Activity: Every line in the data below from the one containing "reactant complex (RC)" down to the one containing "a-SiCN:H with 21", both included, must be retyped exactly; no other line is to appear.

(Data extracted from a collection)
= = = = = = =

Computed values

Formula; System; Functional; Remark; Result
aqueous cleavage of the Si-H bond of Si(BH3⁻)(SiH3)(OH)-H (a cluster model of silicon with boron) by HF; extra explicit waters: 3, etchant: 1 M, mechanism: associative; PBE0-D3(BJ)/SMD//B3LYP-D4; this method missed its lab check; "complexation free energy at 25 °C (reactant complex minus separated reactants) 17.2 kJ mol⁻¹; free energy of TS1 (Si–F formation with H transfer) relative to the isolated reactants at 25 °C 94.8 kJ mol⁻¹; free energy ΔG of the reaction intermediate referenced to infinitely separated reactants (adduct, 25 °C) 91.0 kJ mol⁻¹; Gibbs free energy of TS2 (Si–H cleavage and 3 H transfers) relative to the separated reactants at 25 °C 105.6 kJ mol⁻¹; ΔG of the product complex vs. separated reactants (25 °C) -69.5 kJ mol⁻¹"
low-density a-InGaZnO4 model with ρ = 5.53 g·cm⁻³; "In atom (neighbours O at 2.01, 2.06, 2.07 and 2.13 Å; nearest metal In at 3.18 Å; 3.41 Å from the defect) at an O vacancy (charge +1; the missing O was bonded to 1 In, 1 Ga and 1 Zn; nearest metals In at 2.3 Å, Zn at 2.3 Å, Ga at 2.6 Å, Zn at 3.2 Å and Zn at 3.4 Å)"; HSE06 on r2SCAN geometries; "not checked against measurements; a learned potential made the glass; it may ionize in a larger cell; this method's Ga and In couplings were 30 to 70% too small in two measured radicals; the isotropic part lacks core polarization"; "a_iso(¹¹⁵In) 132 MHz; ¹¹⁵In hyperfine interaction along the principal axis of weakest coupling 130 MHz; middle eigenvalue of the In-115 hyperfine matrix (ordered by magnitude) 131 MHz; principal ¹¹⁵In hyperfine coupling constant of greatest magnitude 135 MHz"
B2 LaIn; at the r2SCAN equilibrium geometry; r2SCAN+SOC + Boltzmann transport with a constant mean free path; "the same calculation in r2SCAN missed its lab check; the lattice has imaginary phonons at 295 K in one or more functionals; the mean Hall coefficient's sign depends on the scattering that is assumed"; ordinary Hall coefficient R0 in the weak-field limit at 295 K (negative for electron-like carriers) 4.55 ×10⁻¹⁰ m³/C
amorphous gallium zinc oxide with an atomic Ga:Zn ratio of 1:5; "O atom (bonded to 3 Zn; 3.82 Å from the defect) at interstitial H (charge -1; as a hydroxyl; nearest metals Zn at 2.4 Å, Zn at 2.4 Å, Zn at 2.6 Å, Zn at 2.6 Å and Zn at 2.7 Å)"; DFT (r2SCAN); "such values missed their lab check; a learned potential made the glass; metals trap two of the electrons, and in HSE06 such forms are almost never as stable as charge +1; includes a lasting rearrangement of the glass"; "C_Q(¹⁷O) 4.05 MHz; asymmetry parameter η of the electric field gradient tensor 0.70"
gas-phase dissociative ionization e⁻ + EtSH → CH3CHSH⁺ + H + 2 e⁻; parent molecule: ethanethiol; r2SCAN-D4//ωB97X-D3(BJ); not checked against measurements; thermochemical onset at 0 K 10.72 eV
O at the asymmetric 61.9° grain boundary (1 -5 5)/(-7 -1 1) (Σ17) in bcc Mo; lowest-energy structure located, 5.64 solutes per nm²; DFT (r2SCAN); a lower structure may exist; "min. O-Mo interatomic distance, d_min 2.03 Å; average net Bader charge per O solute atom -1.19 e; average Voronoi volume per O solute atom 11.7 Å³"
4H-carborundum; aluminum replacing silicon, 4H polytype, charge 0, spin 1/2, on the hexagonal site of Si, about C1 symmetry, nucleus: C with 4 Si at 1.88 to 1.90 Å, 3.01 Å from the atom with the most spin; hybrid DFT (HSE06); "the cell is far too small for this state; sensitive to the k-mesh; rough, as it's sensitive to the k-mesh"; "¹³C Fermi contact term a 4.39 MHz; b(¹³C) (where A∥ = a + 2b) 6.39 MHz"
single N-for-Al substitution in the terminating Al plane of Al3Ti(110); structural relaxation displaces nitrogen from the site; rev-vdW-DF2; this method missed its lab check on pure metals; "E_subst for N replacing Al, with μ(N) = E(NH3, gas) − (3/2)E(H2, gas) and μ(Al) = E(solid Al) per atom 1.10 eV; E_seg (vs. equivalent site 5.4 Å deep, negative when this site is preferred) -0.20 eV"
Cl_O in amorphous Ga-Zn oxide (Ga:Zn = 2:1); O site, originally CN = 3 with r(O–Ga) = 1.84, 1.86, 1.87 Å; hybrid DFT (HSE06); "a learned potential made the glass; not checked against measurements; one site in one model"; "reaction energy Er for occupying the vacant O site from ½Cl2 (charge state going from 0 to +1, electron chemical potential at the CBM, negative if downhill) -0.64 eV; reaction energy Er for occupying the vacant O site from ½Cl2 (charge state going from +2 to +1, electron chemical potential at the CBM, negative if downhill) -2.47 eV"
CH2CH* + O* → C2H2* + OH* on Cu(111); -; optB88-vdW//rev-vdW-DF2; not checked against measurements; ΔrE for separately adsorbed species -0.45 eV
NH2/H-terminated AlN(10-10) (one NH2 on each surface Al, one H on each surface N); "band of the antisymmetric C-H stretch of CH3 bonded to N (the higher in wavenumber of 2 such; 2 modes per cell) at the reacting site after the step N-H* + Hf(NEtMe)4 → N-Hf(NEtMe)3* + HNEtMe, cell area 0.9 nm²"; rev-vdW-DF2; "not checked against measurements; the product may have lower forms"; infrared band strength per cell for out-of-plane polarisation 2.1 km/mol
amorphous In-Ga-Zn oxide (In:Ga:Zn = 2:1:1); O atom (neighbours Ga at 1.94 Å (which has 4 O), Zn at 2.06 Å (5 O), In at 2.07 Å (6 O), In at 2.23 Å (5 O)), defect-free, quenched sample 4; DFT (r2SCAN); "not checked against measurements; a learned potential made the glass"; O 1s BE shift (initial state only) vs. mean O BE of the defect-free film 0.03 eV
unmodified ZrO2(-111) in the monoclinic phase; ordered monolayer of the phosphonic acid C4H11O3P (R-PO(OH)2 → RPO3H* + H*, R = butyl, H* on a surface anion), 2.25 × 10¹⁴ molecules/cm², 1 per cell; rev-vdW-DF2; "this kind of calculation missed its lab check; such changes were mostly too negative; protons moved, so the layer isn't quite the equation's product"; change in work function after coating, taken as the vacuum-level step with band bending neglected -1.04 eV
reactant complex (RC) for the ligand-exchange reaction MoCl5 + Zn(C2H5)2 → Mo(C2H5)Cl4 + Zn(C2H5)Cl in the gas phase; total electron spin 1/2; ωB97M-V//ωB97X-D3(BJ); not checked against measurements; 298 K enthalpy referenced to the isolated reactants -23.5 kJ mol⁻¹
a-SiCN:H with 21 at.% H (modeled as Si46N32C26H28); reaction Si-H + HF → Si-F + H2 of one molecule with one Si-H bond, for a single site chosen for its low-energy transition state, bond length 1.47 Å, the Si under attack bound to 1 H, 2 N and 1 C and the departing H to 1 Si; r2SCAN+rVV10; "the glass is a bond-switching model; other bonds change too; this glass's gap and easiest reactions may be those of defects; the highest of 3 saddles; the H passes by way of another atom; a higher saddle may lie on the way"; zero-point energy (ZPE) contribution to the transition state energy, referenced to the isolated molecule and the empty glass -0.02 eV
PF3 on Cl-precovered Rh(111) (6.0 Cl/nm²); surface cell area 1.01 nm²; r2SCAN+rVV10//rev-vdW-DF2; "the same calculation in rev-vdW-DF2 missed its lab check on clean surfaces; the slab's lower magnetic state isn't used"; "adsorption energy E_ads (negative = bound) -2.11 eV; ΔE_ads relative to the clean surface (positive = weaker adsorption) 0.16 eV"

= = = = = = =

Result below:
reactant complex (RC) for the ligand-exchange reaction MoCl5 + Zn(C2H5)2 → Mo(C2H5)Cl4 + Zn(C2H5)Cl in the gas phase; total electron spin 1/2; ωB97M-V//ωB97X-D3(BJ); not checked against measurements; 298 K enthalpy referenced to the isolated reactants -23.5 kJ mol⁻¹
a-SiCN:H with 21 at.% H (modeled as Si46N32C26H28); reaction Si-H + HF → Si-F + H2 of one molecule with one Si-H bond, for a single site chosen for its low-energy transition state, bond length 1.47 Å, the Si under attack bound to 1 H, 2 N and 1 C and the departing H to 1 Si; r2SCAN+rVV10; "the glass is a bond-switching model; other bonds change too; this glass's gap and easiest reactions may be those of defects; the highest of 3 saddles; the H passes by way of another atom; a higher saddle may lie on the way"; zero-point energy (ZPE) contribution to the transition state energy, referenced to the isolated molecule and the empty glass -0.02 eV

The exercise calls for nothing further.